Exercise objective: Word for word, reproduce the records that follow.

START Dataset entries

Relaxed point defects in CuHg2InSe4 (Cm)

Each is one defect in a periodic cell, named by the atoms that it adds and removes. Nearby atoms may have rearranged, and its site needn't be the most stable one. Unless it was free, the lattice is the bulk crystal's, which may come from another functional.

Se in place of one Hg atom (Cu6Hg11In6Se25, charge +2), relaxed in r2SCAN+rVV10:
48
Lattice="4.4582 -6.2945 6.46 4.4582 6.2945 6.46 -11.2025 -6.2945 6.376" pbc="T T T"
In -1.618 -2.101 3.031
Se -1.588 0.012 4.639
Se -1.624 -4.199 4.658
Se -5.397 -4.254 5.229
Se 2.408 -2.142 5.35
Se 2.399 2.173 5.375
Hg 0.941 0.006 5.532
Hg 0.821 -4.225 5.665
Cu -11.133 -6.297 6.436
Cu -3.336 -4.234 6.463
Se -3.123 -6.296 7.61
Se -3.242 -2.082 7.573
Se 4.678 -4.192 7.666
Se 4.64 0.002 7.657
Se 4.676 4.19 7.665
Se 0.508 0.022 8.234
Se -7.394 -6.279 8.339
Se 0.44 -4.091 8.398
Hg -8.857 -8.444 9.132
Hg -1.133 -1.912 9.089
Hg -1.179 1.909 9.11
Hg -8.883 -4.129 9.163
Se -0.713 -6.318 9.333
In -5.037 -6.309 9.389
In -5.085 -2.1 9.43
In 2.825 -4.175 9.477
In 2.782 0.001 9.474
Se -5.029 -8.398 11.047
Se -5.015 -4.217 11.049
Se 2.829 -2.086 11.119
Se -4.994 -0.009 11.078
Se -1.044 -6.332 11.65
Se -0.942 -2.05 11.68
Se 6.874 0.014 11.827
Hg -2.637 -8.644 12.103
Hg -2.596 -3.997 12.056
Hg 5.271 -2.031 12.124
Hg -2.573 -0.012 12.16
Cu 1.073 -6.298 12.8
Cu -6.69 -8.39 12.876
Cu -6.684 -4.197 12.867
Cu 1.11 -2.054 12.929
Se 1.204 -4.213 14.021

END Dataset entries

Response for this exercise:
Relaxed point defects in CuHg2InSe4 (Cm)

Each is one defect in a periodic cell, named by the atoms that it adds and removes. Nearby atoms may have rearranged, and its site needn't be the most stable one. Unless it was free, the lattice is the bulk crystal's, which may come from another functional.

Se in place of one Hg atom (Cu6Hg11In6Se25, charge +2), relaxed in r2SCAN+rVV10:
48
Lattice="4.4582 -6.2945 6.46 4.4582 6.2945 6.46 -11.2025 -6.2945 6.376" pbc="T T T"
In -1.618 -2.101 3.031
Se -1.588 0.012 4.639
Se -1.624 -4.199 4.658
Se -5.397 -4.254 5.229
Se 2.408 -2.142 5.35
Se 2.399 2.173 5.375
Hg 0.941 0.006 5.532
Hg 0.821 -4.225 5.665
Cu -11.133 -6.297 6.436
Cu -3.336 -4.234 6.463
Se -3.123 -6.296 7.61
Se -3.242 -2.082 7.573
Se 4.678 -4.192 7.666
Se 4.64 0.002 7.657
Se 4.676 4.19 7.665
Se 0.508 0.022 8.234
Se -7.394 -6.279 8.339
Se 0.44 -4.091 8.398
Hg -8.857 -8.444 9.132
Hg -1.133 -1.912 9.089
Hg -1.179 1.909 9.11
Hg -8.883 -4.129 9.163
Se -0.713 -6.318 9.333
In -5.037 -6.309 9.389
In -5.085 -2.1 9.43
In 2.825 -4.175 9.477
In 2.782 0.001 9.474
Se -5.029 -8.398 11.047
Se -5.015 -4.217 11.049
Se 2.829 -2.086 11.119
Se -4.994 -0.009 11.078
Se -1.044 -6.332 11.65
Se -0.942 -2.05 11.68
Se 6.874 0.014 11.827
Hg -2.637 -8.644 12.103
Hg -2.596 -3.997 12.056
Hg 5.271 -2.031 12.124
Hg -2.573 -0.012 12.16
Cu 1.073 -6.298 12.8
Cu -6.69 -8.39 12.876
Cu -6.684 -4.197 12.867
Cu 1.11 -2.054 12.929
Se 1.204 -4.213 14.021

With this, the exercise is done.